# [WORK TO COMPLETE]
Begin at the line containing "P6/mmm CoSn(101̄0) on" in the entries below and end at the line containing "Sr₀.₅Ta₀.₅O₁.₀₇N₀.₄₆ on top"; transcribe that range exactly and nothing outside it.

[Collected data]
.....

Crystal  Theory  Remark  Result  measured
Zr₃Si₂/Si(111) contact, with N segregation  r²SCAN with HSE06 band edges  this method failed its lab check  electron barrier 0.37 eV; hole barrier 0.75 eV  -
Rh(001)/LaInO₃(100) (orthorhombic perovskite type) interface  r²SCAN+rVV10 with HSE06 band edges  -  electron barrier 1.75 eV  -
amorphous La0.7Be0.3O0.82N0.35 on GaSb  r²SCAN with hybrid band edges  a learned potential made the glass; this method failed its lab check  electron barrier 1.613 eV; hole barrier 1.289 eV  -
Rh(001) on Si-ended La2SiO5(010) (X1 oxyorthosilicate structure)  r²SCAN+rVV10 with HSE06 band edges  -  electron barrier 2.84 eV  -
Cr₃Ge/GaSb(110) contact  r²SCAN with HSE06 band edges  this method failed its lab check  electron barrier 0.38 eV; hole barrier 0.16 eV  -
Ni₃B/c-BN(110) contact  r²SCAN with HSE06 band edges  this method failed its lab check  electron barrier 2.78 eV; hole barrier 3.01 eV  -
P6/mmm CoSn(101̄0) on top of P4̄m2 AlInP₂(001) [zincblende (100)]  r²SCAN+rVV10 with HSE06 band edges  this method failed a lab check: a barrier's change between two metals on one substrate  electron barrier 1.26 eV; hole barrier 0.93 eV  -
Sr₀.₅Ta₀.₅O₁.₀₇N₀.₄₆ on top of 4H-SiC  r²SCAN with hybrid band edges  a learned potential made the glass; this method failed a lab check: barrier for electrons  electron barrier 0.248 eV  -
Ga₂Hf₂O₇ on top of InGaAs₂  r²SCAN with hybrid band edges  a learned potential made the glass; this method failed its lab check  electron barrier 2.146 eV; hole barrier 2.93 eV  -
P6₃/mmc Er(0001) on top of Fm3̄m GeTe(100)  r²SCAN+rVV10 with HSE06 band edges  this method failed a lab check: a barrier's change between two metals on one substrate; 4f levels left out  electron barrier 0.25 eV; hole barrier 0.03 eV  -
WSi₂/Si(111) contact, with Li segregation  r²SCAN with HSE06 band edges  this method failed its lab check  electron barrier 0.50 eV; hole barrier 0.61 eV  -
ErGa₂/Si(001) contact  r²SCAN with HSE06 band edges  this method failed its lab check; 4f levels left out  electron barrier 0.17 eV; hole barrier 0.95 eV  -
Cr3Ge on InP(001)  r²SCAN with HSE06 band edges  this method failed its lab check  electron barrier 0.49 eV; hole barrier 0.84 eV  -
Au(111)/SnO₂(110) (rutile type) interface  r²SCAN+rVV10 with HSE06 band edges  -  electron barrier 0.01 eV  Au on SnO2: Schottky barrier for electrons = 0.98 eV (298 K, photoresponse)
Fd3̄m Fe₃O₄(100) on top of Fm3̄m GeTe(100)  r²SCAN+rVV10 with HSE06 band edges  this method failed a lab check: a barrier's change between two metals on one substrate  electron barrier 0.17 eV; hole barrier 0.11 eV  -
Ga(010) on ThO2(110) (fluorite structure)  r²SCAN+rVV10 with HSE06 band edges  -  electron barrier 2.77 eV  -
Hf₀.₆Si₀.₄O₁.₂₂N₀.₅₂ on top of monolayer WSe₂  r²SCAN with hybrid band edges  a learned potential made the glass; this method failed its lab check  electron barrier 1.407 eV; hole barrier 1.985 eV  -
Rh(001)/KBr(110) (rock salt type) interface  r²SCAN+rVV10 with HSE06 band edges  -  electron barrier 2.24 eV  -
Hf/CdTe(110) contact  r²SCAN with HSE06 band edges  this method failed a lab check: a barrier's change between two contacts on one III–V crystal; this method failed a lab check: a barrier's change between two nitrides or other such compounds on Si or Ge  electron barrier -0.24 eV; hole barrier 1.48 eV  -
P2₁/c MoO₂(101̄) on top of Cmce BaSiN₂(010)  r²SCAN+rVV10 with HSE06 band edges  this method failed a lab check: a barrier's change between two metals on one substrate  electron barrier 3.72 eV; hole barrier 0.42 eV  -
MoNi₃/Ge(001) contact  r²SCAN with HSE06 band edges  this method failed its lab check  electron barrier 0.55 eV; hole barrier 0.11 eV  -
TiTe/Si(111) contact  r²SCAN with HSE06 band edges  this method failed its lab check  electron barrier 0.28 eV; hole barrier 0.84 eV  -
P2₁/m HfTe₃(001) on top of Fddd SrN₆(011)  r²SCAN+rVV10 with HSE06 band edges  this method failed a lab check: a barrier's change between two metals on one substrate  electron barrier 2.81 eV; hole barrier 2.10 eV  -
Al(001)/Hf-ended SrHfO₃(101) (orthorhombic perovskite type) interface  r²SCAN+rVV10 with HSE06 band edges  -  electron barrier 1.69 eV  -
Pm-3m YPt3(100) on Fd-3m CoAl2O4(100)  r²SCAN+rVV10 with HSE06 band edges  this method failed a lab check: a barrier's change between two metals on one substrate  electron barrier 3.10 eV; hole barrier 1.99 eV  -
Cmcm TiSi₂(010) on top of Cmc2₁ SrBi₂Ta₂O₉(100)  r²SCAN+rVV10 with HSE06 band edges  this method failed a lab check: a barrier's change between two metals on one substrate  electron barrier 0.47 eV; hole barrier 3.27 eV  -
Au(111) on PbO(001) (litharge structure)  r²SCAN+rVV10 with HSE06 band edges  -  electron barrier 1.06 eV  -
P4₂/mnm MoO₂(100) on top of Fm3̄m RbF(100)  r²SCAN+rVV10 with HSE06 band edges  this method failed a lab check: a barrier's change between two metals on one substrate  electron barrier 6.35 eV; hole barrier 1.39 eV  -
Zn on GaSb(110)  r²SCAN with HSE06 band edges  this method failed a lab check: a barrier's change between two contacts on one III–V crystal; this method failed a lab check: a barrier's change between two nitrides or other such compounds on Si or Ge  electron barrier 0.46 eV; hole barrier 0.07 eV  -
Al₀.₇Ca₀.₃O₁.₃₅ on top of SiGe₃  r²SCAN with hybrid band edges  a learned potential made the glass; this method failed its lab check  electron barrier 2.536 eV; hole barrier 3.516 eV  -
amorphous Ta0.9Nb0.1O2.5 on 4H-SiC  r²SCAN with hybrid band edges  a learned potential made the glass; this method failed a lab check: barrier for electrons  electron barrier 0.211 eV  -
P4̄2₁c Pd₄S(100) on top of Pnma Sb₂S₃(100)  r²SCAN+rVV10 with HSE06 band edges  this method failed a lab check: a barrier's change between two metals on one substrate  electron barrier 0.94 eV; hole barrier 0.85 eV  -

.....

# [TASK RESULT]
P6/mmm CoSn(101̄0) on top of P4̄m2 AlInP₂(001) [zincblende (100)]  r²SCAN+rVV10 with HSE06 band edges  this method failed a lab check: a barrier's change between two metals on one substrate  electron barrier 1.26 eV; hole barrier 0.93 eV  -
Sr₀.₅Ta₀.₅O₁.₀₇N₀.₄₆ on top of 4H-SiC  r²SCAN with hybrid band edges  a learned potential made the glass; this method failed a lab check: barrier for electrons  electron barrier 0.248 eV  -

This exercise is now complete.